» ASSIGNMENT
Only the lines containing the string "with" are needed; copy all of them from the listing.

» EXCERPTED DATA
##########
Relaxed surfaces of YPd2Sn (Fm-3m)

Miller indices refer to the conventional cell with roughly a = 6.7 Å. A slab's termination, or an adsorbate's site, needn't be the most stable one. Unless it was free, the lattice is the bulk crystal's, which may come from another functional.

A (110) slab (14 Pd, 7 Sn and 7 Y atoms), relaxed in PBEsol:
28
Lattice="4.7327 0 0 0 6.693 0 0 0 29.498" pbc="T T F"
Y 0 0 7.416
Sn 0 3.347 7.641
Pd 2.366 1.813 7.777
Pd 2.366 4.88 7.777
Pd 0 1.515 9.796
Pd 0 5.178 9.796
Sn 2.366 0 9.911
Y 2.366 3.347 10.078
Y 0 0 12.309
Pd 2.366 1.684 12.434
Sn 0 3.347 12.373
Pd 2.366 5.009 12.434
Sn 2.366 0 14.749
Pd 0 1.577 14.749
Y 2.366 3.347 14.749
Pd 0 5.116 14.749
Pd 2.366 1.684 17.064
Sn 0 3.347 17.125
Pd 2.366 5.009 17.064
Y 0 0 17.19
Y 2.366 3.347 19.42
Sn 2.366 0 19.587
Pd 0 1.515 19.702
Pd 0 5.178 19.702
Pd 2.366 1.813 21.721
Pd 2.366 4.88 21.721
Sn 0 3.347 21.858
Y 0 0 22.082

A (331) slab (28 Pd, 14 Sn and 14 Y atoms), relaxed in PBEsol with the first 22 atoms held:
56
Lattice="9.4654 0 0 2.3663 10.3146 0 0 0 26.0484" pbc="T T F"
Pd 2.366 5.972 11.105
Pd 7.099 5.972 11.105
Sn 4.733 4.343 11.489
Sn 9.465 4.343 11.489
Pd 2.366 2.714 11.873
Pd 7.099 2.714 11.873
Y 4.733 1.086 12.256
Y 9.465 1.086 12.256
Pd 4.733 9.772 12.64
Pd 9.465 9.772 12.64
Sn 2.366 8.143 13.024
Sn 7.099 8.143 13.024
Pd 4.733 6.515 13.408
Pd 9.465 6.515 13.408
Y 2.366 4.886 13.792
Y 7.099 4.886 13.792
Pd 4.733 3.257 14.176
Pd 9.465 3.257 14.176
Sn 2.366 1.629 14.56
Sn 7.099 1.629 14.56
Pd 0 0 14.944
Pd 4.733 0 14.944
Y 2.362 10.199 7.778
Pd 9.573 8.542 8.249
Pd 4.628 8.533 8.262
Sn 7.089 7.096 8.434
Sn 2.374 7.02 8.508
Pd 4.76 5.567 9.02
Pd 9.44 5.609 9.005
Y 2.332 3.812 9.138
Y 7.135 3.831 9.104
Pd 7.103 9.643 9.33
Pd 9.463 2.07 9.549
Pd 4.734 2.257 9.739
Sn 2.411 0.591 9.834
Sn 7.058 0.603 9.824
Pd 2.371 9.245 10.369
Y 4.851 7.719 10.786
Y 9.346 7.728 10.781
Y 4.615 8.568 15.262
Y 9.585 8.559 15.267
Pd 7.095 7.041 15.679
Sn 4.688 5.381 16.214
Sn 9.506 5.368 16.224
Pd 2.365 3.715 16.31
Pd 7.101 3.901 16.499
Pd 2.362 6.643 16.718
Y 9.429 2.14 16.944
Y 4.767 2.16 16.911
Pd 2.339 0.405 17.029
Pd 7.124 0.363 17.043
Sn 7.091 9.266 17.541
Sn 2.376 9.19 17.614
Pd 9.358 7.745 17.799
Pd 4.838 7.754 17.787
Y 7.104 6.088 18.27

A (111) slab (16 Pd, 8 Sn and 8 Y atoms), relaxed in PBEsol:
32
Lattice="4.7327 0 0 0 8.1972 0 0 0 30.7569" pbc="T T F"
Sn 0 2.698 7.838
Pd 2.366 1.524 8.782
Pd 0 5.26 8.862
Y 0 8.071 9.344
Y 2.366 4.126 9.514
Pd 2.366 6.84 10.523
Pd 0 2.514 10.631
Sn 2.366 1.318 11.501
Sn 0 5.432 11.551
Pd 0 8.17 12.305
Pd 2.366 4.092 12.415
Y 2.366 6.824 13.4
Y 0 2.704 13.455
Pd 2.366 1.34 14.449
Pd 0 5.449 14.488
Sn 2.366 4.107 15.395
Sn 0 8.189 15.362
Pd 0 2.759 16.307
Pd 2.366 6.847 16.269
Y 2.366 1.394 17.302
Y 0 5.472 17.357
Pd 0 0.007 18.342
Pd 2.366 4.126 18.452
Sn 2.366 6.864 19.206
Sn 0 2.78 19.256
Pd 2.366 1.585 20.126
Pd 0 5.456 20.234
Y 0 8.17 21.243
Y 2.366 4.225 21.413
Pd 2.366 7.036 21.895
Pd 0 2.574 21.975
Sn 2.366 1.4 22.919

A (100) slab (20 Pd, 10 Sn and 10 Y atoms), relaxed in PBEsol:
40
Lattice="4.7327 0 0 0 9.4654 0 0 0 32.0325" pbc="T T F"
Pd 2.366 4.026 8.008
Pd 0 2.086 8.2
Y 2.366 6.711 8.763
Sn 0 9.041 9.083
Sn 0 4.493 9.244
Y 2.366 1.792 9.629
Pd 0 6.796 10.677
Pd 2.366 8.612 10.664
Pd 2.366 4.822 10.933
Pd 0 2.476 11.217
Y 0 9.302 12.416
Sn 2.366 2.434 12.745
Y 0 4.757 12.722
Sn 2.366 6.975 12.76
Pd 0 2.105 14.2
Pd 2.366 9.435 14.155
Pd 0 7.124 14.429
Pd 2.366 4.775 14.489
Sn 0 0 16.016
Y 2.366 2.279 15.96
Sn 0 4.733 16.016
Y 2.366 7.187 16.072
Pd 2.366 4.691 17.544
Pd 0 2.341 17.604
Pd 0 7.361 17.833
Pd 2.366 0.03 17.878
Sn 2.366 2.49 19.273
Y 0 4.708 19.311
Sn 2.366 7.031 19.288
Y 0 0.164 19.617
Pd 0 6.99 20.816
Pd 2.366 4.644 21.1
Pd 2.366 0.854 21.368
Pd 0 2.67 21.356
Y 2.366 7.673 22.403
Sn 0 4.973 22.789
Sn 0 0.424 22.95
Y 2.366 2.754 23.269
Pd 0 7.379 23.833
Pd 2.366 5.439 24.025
##########
» RESPONSE AREA
Miller indices refer to the conventional cell with roughly a = 6.7 Å. A slab's termination, or an adsorbate's site, needn't be the most stable one. Unless it was free, the lattice is the bulk crystal's, which may come from another functional.
A (331) slab (28 Pd, 14 Sn and 14 Y atoms), relaxed in PBEsol with the first 22 atoms held:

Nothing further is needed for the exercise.